• **YOUR ASSIGNMENT**:
Find the line with "rhombohedral Ca2AsPS6 [No." in the entries below, then reproduce it and every line after it down to and including the line with "Within HISS, tetragonal", exactly.

*** Begin section ***

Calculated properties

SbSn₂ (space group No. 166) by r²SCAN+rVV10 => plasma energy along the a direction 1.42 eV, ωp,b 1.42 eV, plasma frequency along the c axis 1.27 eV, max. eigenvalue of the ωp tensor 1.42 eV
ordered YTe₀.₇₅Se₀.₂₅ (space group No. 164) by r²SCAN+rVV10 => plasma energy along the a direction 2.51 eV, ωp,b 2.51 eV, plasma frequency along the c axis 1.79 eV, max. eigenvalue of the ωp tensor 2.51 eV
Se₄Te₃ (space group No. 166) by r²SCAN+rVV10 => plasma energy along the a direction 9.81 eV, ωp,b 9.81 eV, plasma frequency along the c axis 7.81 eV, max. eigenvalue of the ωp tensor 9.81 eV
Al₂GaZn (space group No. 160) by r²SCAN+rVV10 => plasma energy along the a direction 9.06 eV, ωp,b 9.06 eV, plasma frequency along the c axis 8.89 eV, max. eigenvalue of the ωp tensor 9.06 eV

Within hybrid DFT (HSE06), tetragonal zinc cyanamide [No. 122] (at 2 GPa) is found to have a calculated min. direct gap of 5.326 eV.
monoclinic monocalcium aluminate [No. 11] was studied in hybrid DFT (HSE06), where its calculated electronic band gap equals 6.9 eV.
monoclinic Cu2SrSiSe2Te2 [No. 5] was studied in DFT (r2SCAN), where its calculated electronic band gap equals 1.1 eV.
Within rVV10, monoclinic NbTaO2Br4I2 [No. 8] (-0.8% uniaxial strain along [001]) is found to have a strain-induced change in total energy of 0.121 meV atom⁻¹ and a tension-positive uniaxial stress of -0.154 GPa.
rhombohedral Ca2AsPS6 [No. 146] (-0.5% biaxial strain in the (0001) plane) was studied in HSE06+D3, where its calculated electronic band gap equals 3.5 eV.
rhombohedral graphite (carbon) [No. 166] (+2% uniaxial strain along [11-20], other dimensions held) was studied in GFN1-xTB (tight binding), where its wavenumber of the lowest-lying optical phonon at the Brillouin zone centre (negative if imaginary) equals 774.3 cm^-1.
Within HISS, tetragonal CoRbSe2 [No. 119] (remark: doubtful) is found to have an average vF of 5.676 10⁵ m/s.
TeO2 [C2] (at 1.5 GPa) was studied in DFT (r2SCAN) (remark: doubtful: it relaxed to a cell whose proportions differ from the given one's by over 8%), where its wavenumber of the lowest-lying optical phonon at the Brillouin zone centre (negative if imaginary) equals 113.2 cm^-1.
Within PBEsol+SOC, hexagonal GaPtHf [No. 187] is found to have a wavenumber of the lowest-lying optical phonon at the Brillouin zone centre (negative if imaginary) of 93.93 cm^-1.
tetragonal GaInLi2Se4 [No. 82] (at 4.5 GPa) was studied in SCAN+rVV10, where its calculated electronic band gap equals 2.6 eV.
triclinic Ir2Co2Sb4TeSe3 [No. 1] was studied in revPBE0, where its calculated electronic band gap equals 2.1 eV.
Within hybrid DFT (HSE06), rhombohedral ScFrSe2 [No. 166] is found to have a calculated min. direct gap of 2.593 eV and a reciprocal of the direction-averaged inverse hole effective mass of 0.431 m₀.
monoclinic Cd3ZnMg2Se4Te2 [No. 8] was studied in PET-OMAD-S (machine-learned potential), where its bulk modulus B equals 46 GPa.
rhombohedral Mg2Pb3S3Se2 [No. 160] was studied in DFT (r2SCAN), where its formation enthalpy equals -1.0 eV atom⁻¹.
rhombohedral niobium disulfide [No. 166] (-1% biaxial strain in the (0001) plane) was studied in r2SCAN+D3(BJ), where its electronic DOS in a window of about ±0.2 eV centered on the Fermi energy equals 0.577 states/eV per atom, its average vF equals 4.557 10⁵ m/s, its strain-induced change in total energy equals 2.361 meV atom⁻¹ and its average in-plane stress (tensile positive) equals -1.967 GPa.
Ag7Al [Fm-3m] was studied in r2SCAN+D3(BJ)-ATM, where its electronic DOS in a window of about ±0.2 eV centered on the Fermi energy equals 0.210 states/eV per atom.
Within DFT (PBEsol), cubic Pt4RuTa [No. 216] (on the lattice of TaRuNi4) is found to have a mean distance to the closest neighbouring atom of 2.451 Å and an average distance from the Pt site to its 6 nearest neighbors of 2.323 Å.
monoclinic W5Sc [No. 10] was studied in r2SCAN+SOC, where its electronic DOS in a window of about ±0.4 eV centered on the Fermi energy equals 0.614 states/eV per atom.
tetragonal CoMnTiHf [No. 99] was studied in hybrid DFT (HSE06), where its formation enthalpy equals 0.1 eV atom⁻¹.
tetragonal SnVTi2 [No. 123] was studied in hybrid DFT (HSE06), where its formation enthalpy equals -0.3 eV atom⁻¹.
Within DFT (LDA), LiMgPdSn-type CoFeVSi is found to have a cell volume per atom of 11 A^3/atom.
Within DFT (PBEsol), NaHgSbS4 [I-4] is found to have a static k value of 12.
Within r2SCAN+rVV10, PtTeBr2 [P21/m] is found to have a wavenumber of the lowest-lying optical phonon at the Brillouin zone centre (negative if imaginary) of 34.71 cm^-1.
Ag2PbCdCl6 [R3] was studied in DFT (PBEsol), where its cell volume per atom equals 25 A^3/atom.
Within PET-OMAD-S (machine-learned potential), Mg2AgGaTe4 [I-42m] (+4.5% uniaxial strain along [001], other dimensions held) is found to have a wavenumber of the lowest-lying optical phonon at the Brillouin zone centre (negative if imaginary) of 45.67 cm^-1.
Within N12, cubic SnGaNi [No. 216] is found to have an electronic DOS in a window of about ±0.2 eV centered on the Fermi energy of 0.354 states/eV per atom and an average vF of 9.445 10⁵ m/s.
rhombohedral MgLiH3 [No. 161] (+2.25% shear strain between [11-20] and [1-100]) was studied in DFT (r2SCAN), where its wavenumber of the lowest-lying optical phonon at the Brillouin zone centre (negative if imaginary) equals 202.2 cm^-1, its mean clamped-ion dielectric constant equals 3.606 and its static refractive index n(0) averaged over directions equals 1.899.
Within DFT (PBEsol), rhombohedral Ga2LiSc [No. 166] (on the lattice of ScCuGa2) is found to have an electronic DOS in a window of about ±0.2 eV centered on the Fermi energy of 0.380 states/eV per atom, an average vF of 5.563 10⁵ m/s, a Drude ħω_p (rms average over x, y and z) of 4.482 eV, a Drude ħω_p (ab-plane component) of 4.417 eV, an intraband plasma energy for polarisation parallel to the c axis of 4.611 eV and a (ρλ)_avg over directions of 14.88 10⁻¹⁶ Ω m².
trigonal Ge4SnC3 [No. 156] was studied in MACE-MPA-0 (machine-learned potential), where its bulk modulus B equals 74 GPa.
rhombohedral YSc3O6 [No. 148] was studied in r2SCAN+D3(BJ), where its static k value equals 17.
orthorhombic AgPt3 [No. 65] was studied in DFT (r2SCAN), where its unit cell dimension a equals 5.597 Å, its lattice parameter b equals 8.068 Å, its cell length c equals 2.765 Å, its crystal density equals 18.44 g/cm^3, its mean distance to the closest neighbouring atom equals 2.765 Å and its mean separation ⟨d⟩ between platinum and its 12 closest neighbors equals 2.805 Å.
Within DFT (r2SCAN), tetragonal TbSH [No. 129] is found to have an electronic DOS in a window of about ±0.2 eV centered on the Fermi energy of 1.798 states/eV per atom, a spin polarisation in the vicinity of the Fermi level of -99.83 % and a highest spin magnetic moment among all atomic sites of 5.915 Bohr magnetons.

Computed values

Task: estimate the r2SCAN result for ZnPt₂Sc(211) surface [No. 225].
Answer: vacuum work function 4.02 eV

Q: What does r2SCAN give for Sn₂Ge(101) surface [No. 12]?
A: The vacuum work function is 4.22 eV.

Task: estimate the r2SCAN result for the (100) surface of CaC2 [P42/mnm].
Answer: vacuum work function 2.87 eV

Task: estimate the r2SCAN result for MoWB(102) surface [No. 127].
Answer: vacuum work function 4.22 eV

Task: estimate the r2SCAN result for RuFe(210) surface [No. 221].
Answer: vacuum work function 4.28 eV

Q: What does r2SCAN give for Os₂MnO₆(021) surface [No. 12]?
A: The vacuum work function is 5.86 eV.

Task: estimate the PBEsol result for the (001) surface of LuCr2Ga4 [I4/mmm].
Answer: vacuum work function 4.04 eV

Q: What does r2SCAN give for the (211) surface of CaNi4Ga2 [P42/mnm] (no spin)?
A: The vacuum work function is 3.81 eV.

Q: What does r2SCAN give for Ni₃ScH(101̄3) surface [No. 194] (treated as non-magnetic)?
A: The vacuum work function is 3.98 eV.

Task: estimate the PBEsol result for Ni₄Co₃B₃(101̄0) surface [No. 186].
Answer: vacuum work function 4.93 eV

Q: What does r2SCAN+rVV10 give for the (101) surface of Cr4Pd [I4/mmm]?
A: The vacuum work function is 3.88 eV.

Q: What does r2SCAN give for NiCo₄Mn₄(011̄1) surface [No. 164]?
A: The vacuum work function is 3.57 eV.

*** End section ***

• **ANSWER SECTION**:
rhombohedral Ca2AsPS6 [No. 146] (-0.5% biaxial strain in the (0001) plane) was studied in HSE06+D3, where its calculated electronic band gap equals 3.5 eV.
rhombohedral graphite (carbon) [No. 166] (+2% uniaxial strain along [11-20], other dimensions held) was studied in GFN1-xTB (tight binding), where its wavenumber of the lowest-lying optical phonon at the Brillouin zone centre (negative if imaginary) equals 774.3 cm^-1.
Within HISS, tetragonal CoRbSe2 [No. 119] (remark: doubtful) is found to have an average vF of 5.676 10⁵ m/s.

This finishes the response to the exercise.